Assignment
Below are the records; output them exactly from the first line through the line with "Na2O (111) (antifluorite", stopping there.

Task input
BEGIN

Estimates, from a fitted model

Right, the ML-estimated polycrystalline bulk modulus of VNO is 192 GPa.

Estimates, from a fitted model

For each compound: ML-estimated longitudinal acoustic velocity [km s⁻¹]; ML-estimated Debye characteristic temperature [kelvins]; ML-estimated elastic modulus [GPa]; ML-estimated bulk modulus [GPa]
TbPd2Ru2 | 4.66 264 155 170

a-Al22B5Co66Hf7 by ML-r2SCAN (remark: a learned potential made the glass; the modulus is about 15% above a fully relaxed glass's) => Young's modulus 151 GPa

# ML estimates for known or invented materials (not calculations)

Q: What does ML-r2SCAN with HSE06 band edges give for Li substituting for Sr in S₆Sc₂Sr₃ (#139) (in the growth environment that most promotes this defect) (remark: further charges may be stable)?
A: The defect formation enthalpy with the Fermi energy at midgap is 0.53 eV.

Task: estimate the ML-r2SCAN+rVV10 with HSE06 band edges result for P substituting for S in CrGaS₃ (#159) (in the growth environment that most promotes this defect) (remark: further charges may be stable).
Answer: defect formation enthalpy with the Fermi energy at midgap 1.19 eV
formula & theory & electron barrier [eV] \\
\hline
Pd(001) on Mg2SiO4(100) (olivine structure) & ML-r²SCAN+rVV10 with HSE06 band edges & 4.0 \\
MgGa2O4 (001) (spinel structure)/Zn (0001) interface & ML-r²SCAN+rVV10 with HSE06 band edges & 1.4 \\
BaWO4 (001) (scheelite structure)/Cu3Au (111) interface & ML-r²SCAN+rVV10 with HSE06 band edges & 2.3 \\
BaO-terminated BaTiO3 (001) (cubic perovskite structure)/Pd (001) interface & ML-r²SCAN+rVV10 with HSE06 band edges & 1.8 \\
Sc2Si2O7 (111) (thortveitite structure)/TiAl (101) interface & ML-r²SCAN+rVV10 with HSE06 band edges & 1.7 \\
LiGaO2 (100) (β-NaFeO2 structure)/Cu (001) interface & ML-r²SCAN+rVV10 with HSE06 band edges & 1.8 \\
BaF2 (111) (fluorite structure)/Ni (001) interface & ML-r²SCAN+rVV10 with HSE06 band edges & 3.2 \\
Na2O (111) (antifluorite structure)/Au (001) interface & ML-r²SCAN+rVV10 with HSE06 band edges & 2.6 \\
CaF2 (110) (fluorite structure)/TiAl (101) interface & ML-r²SCAN+rVV10 with HSE06 band edges & 3.0 \\
LiTaO3 (11−20) (lithium niobate structure)/Ru (0001) interface & ML-r²SCAN+rVV10 with HSE06 band edges & 1.7 \\
CuZn(110) on Sr2TiO4(001) (K2NiF4 structure) & ML-r²SCAN+rVV10 with HSE06 band edges & 0.9 \\
YTaO4 (−111) (M′-fergusonite structure)/Rh (001) interface & ML-r²SCAN+rVV10 with HSE06 band edges & 2.3 \\
ScN (001) (rock salt structure)/W (110) interface & ML-r²SCAN+rVV10 with HSE06 band edges & -0.3 \\
LiGaO2 (010) (β-NaFeO2 structure)/Cr (110) interface & ML-r²SCAN+rVV10 with HSE06 band edges & 1.0 \\
SnO2 (110) (rutile structure)/Sr (111) interface & ML-r²SCAN+rVV10 with HSE06 band edges & -0.7 \\
Si-terminated La2SiO5 (010) (X1 oxyorthosilicate structure)/RuAl (110) interface & ML-r²SCAN+rVV10 with HSE06 band edges & 2.2 \\
TiO2 (110) (brookite structure)/Sb (0001) interface & ML-r²SCAN+rVV10 with HSE06 band edges & 0.6 \\
Y2Si2O7 (110) (thortveitite structure)/Tl (0001) interface & ML-r²SCAN+rVV10 with HSE06 band edges & 2.3 \\
Pt3Sn(111) on MoO3(100) (molybdite structure) & ML-r²SCAN+rVV10 with HSE06 band edges & 0.4 \\
SiO2 (100) (rutile structure)/Pb (111) interface & ML-r²SCAN+rVV10 with HSE06 band edges & 1.7 \\
Tl(0001) on Li2O(110) (antifluorite structure) & ML-r²SCAN+rVV10 with HSE06 band edges & 3.5 \\
LiTaO3 (11−20) (lithium niobate structure)/Tl (0001) interface & ML-r²SCAN+rVV10 with HSE06 band edges & 0.9 \\
C (001) (diamond structure)/Rh (111) interface & ML-r²SCAN+rVV10 with HSE06 band edges & 4.5 \\
CaF2 (111) (fluorite structure)/Zr (0001) interface & ML-r²SCAN+rVV10 with HSE06 band edges & 2.5 \\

glassy Ta0.74Y0.13B0.13O0.832N0.938
functional: ML-r2SCAN+rVV10
remark: a learned potential made the glass
Young's modulus: 133 GPa

glassy 55.6B2O3–41.3SiO2–3.2La2O3 (mol%)
functional: ML-r2SCAN+rVV10
remark: a learned potential made the glass
Young's modulus: 33.9 GPa

glassy Sb35Ge21As14Se30
functional: ML-r2SCAN+rVV10
remark: a learned potential made the glass
Young's modulus: 29.7 GPa

glassy Si0.52Ba0.25W0.23O0.754N0.817
functional: ML-r2SCAN+rVV10
remark: a learned potential made the glass
Young's modulus: 84 GPa

amorphous Cu47Ta35P18 oxide
functional: ML-r2SCAN+rVV10
remark: a learned potential made the glass
Young's modulus: 74 GPa

amorphous Si70Y30 oxynitride with 10% N
functional: ML-r2SCAN+rVV10
remark: a learned potential made the glass
Young's modulus: 92 GPa

glassy 88.9SiO2–11.1Bi2O3 (mol%)
functional: ML-r2SCAN+rVV10
remark: a learned potential made the glass
Young's modulus: 57 GPa

glassy 46.1In2O3–29.7SnO2–10.2Ga2O3–14.1ZnO (mol%)
functional: ML-r2SCAN+rVV10
remark: a learned potential made the glass
Young's modulus: 112 GPa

SrBe15Te8S8 [C2] was studied in ML-HSEsol, where its predicted E_gap equals 2.73 eV.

Formula & Symmetry & Case & Method & Remark & Transition level above valence band (0/-1) [eV] \\
\hline
HgSeS₃ & P3₁ & Rh-for-Hg substitution (Rh_Hg) & ML-r2SCAN+rVV10 with HSE06 band edges & further charges may be stable & 1.6 \\
GeSeO & P2₁/c & Al-for-Ge substitution (Al_Ge) & ML-r2SCAN+rVV10 with HSE06 band edges & further charges may be stable & 0.8 \\
Cd₈Te₇Se & F4̄3m & N-for-Te substitution (N_Te) & ML-r2SCAN+rVV10 with HSE06 band edges & further charges may be stable & 0.1 \\
BiInTe & Cm & vacancy on the Bi sublattice (V_Bi) & ML-HSE06 hybrid DFT & further charges may be stable & 0.7 \\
a-Sr21Ge20Se59
functional: ML-r²SCAN
remark: a learned potential made the glass
zero-frequency dielectric constant: 12

B2O3 (01−11)–RuAl (110) interface
functional: ML-r²SCAN+rVV10 with HSE06 band edges
n-type SBH: 3.3 eV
Mg2CuIr3Ti2 [#156]; ML-DFT (r2SCAN) (remark: probably metallic, and in good metals electrons carry most of the heat); minimum lattice contribution to the thermal conductivity 0.88 W m⁻¹ K⁻¹
CuIrBa2N [#123]; ML-r2SCAN+rVV10 (remark: probably metallic, and in good metals electrons carry most of the heat); minimum lattice contribution to the thermal conductivity 0.541 W m⁻¹ K⁻¹
CoS [#131]; ML-DFT (r2SCAN) (remark: probably metallic, and in good metals electrons carry most of the heat); minimum lattice contribution to the thermal conductivity 0.698 W m⁻¹ K⁻¹
AgIr2Sc3 [#123]; ML-DFT (r2SCAN) (remark: probably metallic, and in good metals electrons carry most of the heat); minimum lattice contribution to the thermal conductivity 0.783 W m⁻¹ K⁻¹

| compound | space group | method | energy distance from the lowest conduction band to the next [eV] |
|---|---|---|---|
| monoclinic C13H18Ge3 | No. 4 | ML-r2SCAN+rVV10 | 0.02 |
| rhombohedral Cs6Si43H6 | No. 155 | ML-DFT (r2SCAN) | 0.16 |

Neural-network predictions for real and hypothetical materials.

[ML-r2SCAN meta-GGA] GaRhScZn (F-43m): reflectance (dip in reflectance) = 38.2 %
[ML-r2SCAN meta-GGA] MgIrPb2 (Immm): reflectance (dip in reflectance) = 48.0 %
[ML-r2SCAN meta-GGA] Ag3Ca2Cu (Cm): Debye temperature = 216 K
[ML-r2SCAN meta-GGA] Zr13Nb3N16 (P-6m2): density = 7.39 g/cm³
[ML-r2SCAN shifted to the HSE06 gap] K4O5V (I4): onset of direct absorption at 10 per μm = 3.25 eV
[ML-r2SCAN+rVV10] Mg5Zr3 (P4/mmm): density = 3.58 g/cm³
[ML-r2SCAN+rVV10] niobium pentafluoride (Pnma): gap slope with pressure = -29 meV/GPa
[ML-r2SCAN+rVV10 shifted to the HSE06 gap] C24H18CuNb8O2 (P-1): predicted onset above band gap = 0.131 eV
According to ML-r²SCAN+rVV10, CaHfN [#186] has an estimated bandgap energy of 0.0 eV.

# ML estimates for real and hypothetical materials (not first-principles results)

Task: estimate the ML-r²SCAN result for Ga8La2Pd (C2/m).
Answer: resistivity × MFP, worst axis 30.8 ×10⁻¹⁶ Ω m²

Q: What does ML-r²SCAN give for Ca2Sc6Ga2Co (Pmmn)?
A: The resistivity × MFP, worst axis is 85 ×10⁻¹⁶ Ω m².

Q: What does ML-r²SCAN give for SrMg4Zn4 (P42/nmc)?
A: The resistivity × MFP, worst axis is 19.8 ×10⁻¹⁶ Ω m².

Task: estimate the ML-r²SCAN result for CaCoPt2Si2 (Cmmm).
Answer: resistivity × MFP, worst axis 24.1 ×10⁻¹⁶ Ω m²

END

Response for this exercise
Estimates, from a fitted model

Right, the ML-estimated polycrystalline bulk modulus of VNO is 192 GPa.

Estimates, from a fitted model

For each compound: ML-estimated longitudinal acoustic velocity [km s⁻¹]; ML-estimated Debye characteristic temperature [kelvins]; ML-estimated elastic modulus [GPa]; ML-estimated bulk modulus [GPa]
TbPd2Ru2 | 4.66 264 155 170

a-Al22B5Co66Hf7 by ML-r2SCAN (remark: a learned potential made the glass; the modulus is about 15% above a fully relaxed glass's) => Young's modulus 151 GPa

# ML estimates for known or invented materials (not calculations)

Q: What does ML-r2SCAN with HSE06 band edges give for Li substituting for Sr in S₆Sc₂Sr₃ (#139) (in the growth environment that most promotes this defect) (remark: further charges may be stable)?
A: The defect formation enthalpy with the Fermi energy at midgap is 0.53 eV.

Task: estimate the ML-r2SCAN+rVV10 with HSE06 band edges result for P substituting for S in CrGaS₃ (#159) (in the growth environment that most promotes this defect) (remark: further charges may be stable).
Answer: defect formation enthalpy with the Fermi energy at midgap 1.19 eV
formula & theory & electron barrier [eV] \\
\hline
Pd(001) on Mg2SiO4(100) (olivine structure) & ML-r²SCAN+rVV10 with HSE06 band edges & 4.0 \\
MgGa2O4 (001) (spinel structure)/Zn (0001) interface & ML-r²SCAN+rVV10 with HSE06 band edges & 1.4 \\
BaWO4 (001) (scheelite structure)/Cu3Au (111) interface & ML-r²SCAN+rVV10 with HSE06 band edges & 2.3 \\
BaO-terminated BaTiO3 (001) (cubic perovskite structure)/Pd (001) interface & ML-r²SCAN+rVV10 with HSE06 band edges & 1.8 \\
Sc2Si2O7 (111) (thortveitite structure)/TiAl (101) interface & ML-r²SCAN+rVV10 with HSE06 band edges & 1.7 \\
LiGaO2 (100) (β-NaFeO2 structure)/Cu (001) interface & ML-r²SCAN+rVV10 with HSE06 band edges & 1.8 \\
BaF2 (111) (fluorite structure)/Ni (001) interface & ML-r²SCAN+rVV10 with HSE06 band edges & 3.2 \\
Na2O (111) (antifluorite structure)/Au (001) interface & ML-r²SCAN+rVV10 with HSE06 band edges & 2.6 \\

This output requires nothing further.